Action item:
Copy exactly the lines of the material below that run from the one containing "wurtzite GaN (P63mc), tantalum" through the one containing "hexagonal La2O3, complex". Copy no other lines.

Data:
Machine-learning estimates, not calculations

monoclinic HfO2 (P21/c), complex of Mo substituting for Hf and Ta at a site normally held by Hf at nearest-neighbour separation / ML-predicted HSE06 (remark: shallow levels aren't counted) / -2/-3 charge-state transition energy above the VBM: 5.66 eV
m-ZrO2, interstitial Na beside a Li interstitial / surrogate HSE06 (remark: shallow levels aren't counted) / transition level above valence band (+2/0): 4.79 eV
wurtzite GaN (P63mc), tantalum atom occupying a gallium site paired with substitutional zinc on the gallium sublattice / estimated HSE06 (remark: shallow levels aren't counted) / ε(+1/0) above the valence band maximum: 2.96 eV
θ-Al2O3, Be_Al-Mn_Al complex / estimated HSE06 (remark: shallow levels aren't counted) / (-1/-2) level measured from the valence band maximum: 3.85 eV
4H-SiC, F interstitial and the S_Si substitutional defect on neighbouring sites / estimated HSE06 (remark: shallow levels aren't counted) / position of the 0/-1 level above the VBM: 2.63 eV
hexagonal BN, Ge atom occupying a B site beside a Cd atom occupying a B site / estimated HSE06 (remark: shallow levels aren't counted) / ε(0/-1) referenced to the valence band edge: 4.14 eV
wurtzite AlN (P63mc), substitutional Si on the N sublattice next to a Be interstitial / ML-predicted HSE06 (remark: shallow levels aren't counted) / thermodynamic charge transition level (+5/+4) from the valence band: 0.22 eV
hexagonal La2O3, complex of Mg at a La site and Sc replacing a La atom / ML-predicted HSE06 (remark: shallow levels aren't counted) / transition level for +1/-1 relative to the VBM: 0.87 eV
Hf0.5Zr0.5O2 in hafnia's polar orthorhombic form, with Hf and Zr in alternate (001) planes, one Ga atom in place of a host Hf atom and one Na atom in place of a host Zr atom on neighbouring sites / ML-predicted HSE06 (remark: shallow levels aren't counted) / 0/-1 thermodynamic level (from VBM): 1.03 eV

Response:
wurtzite GaN (P63mc), tantalum atom occupying a gallium site paired with substitutional zinc on the gallium sublattice / estimated HSE06 (remark: shallow levels aren't counted) / ε(+1/0) above the valence band maximum: 2.96 eV
θ-Al2O3, Be_Al-Mn_Al complex / estimated HSE06 (remark: shallow levels aren't counted) / (-1/-2) level measured from the valence band maximum: 3.85 eV
4H-SiC, F interstitial and the S_Si substitutional defect on neighbouring sites / estimated HSE06 (remark: shallow levels aren't counted) / position of the 0/-1 level above the VBM: 2.63 eV
hexagonal BN, Ge atom occupying a B site beside a Cd atom occupying a B site / estimated HSE06 (remark: shallow levels aren't counted) / ε(0/-1) referenced to the valence band edge: 4.14 eV
wurtzite AlN (P63mc), substitutional Si on the N sublattice next to a Be interstitial / ML-predicted HSE06 (remark: shallow levels aren't counted) / thermodynamic charge transition level (+5/+4) from the valence band: 0.22 eV
hexagonal La2O3, complex of Mg at a La site and Sc replacing a La atom / ML-predicted HSE06 (remark: shallow levels aren't counted) / transition level for +1/-1 relative to the VBM: 0.87 eV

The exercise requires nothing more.